* Exercise description: Establish how many lines in the material below include the word "absorption", then give the count alone.

* Extracted data:

Computed values

We ran r²SCAN shifted to the HSE06 gap on Li4FeSbPo2O12 (space group P1) and found that its long-wavelength refractive index is 2.49, its ε_inf is 6.21, its index of refraction at 589 nm is 3.36, its long-wavelength birefringence is 0.135, its double refraction for 589 nm light is 0.527 and its direct optical absorption onset E_onset at 1 μm⁻¹ is 1.92 eV.
When Na6AmO6 (space group R-3) is calculated with hybrid DFT (HSE06), the computed VBM–CBM gap is 2.38 eV.
We ran DFT (r2SCAN) on YRuGeSi (space group P21/m) and found that its color coordinate L* is 71, its colour parameter a* is -1, its b* (CIELAB color) is -2 and its C* is 2.
We ran r²SCAN+rVV10 on Rb3Mg2US6 (space group C2/m) and found that its site-projected magnetic moment of U is 1.21 μB.
When Y6As5Se (space group C2/m) is calculated with DFT (r2SCAN) (remark: metallic, and in good metals electrons carry most of the heat), the K/G is 1.43, the longitudinal wave speed cL is 5.36 km/s, the vt is 3.22 km/s, the Debye sound velocity vD is 3.57 km/s, the Debye temperature TD is 365 K and the theoretical minimum κL is 0.78 W/(m K).
When Cu2MnSnSe3S (space group Cm) is calculated with DFT (r2SCAN), the energy above hull (E_hull) is 30 meV atom⁻¹, the cohesive energy Ec is 3.62 eV per atom, the volumetric mass density is 5.19 g cm⁻³ and the formation energy per atom including spin-orbit coupling is -0.515 eV per atom.
When Ag5Cl7 (space group P-1) is calculated with r²SCAN+rVV10, the enthalpy of formation is -0.65 eV per atom.
When RbNiRhS3 (space group P21/m) is calculated with DFT (r2SCAN), the energy above hull (E_hull) is 50 meV atom⁻¹, the cohesive energy Ec is 4.05 eV per atom and the volumetric mass density is 4.49 g cm⁻³.
When Sc3Ni2Rh (space group P4/mmm) is calculated with DFT (r2SCAN), the PDOS(EF) of scandium 3d orbitals per eV per atom of Sc is 0.42, the PDOS(EF) of nickel 3d orbitals per eV per atom of Ni is 0.44 and the PDOS(EF) of rhodium 4d orbitals per eV per atom of Rh is 0.24.
When C16H14BrNO2 (space group P21) is calculated with r²SCAN+rVV10, the 2p orbital population per C atom (occupied states) is 2.8, the centre of gravity of the occupied C 2p states with respect to the top of the valence band is -4.48 eV, the 1s orbital population per H atom (occupied states) is 0.7, the centre of gravity of the occupied H 1s states with respect to the top of the valence band is -5.09 eV, the 2p orbital population per O atom (occupied states) is 4.5 and the centre of gravity of the occupied O 2p states with respect to the top of the valence band is -4.09 eV.
When Sc2Co3Ru (space group P63/mmc) is calculated with DFT (r2SCAN), the imaginary part of the interband dielectric function at 0.5 eV is 59, the imaginary part of the interband dielectric function at 0.75 eV is 71, the imaginary part of the interband dielectric function at 1 eV is 51, the imaginary part of the interband dielectric function at 1.25 eV is 40, the imaginary part of the interband dielectric function at 1.5 eV is 34 and the imaginary part of the interband dielectric function at 2 eV is 25.
When C18H12Br2 (space group P21/c) is calculated with r²SCAN+rVV10 shifted to the HSE06 gap, the computed absorption onset relative to the band gap is 0.12 eV, the direct optical absorption onset E_onset at 10 μm⁻¹ is 2.60 eV, the absorption coefficient at 589 nm from direct transitions is 0.00 per μm and the ideal solar cell efficiency for a 0.5 μm thick absorber with direct absorption only is 15.8 %.
We ran DFT (r2SCAN) on BaSr2Au9 (space group R-3m) and found that its Bader volume averaged over Ba sites is 25.0 Å3, its Bader volume averaged over Sr sites is 18.6 Å3 and its Bader volume averaged over Au sites is 23.1 Å3.
When CsNaOsCl6 (space group C2) is calculated with hybrid DFT (HSE06), the computed VBM–CBM gap is 1.67 eV.
When Ti3Mo2Pd (space group P4/mmm) is calculated with DFT (r2SCAN), the λ at the reflectance dip is 400 nm and the dip reflectance is 50 %.
We ran DFT (r2SCAN) on Ta5GeB2 (space group I4/mcm) and found that its ⟨q_Bader⟩(Ta) is 0.87 e, its ⟨q_Bader⟩(Ge) is -1.49 e and its ⟨q_Bader⟩(B) is -1.44 e.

* Worked solution: 2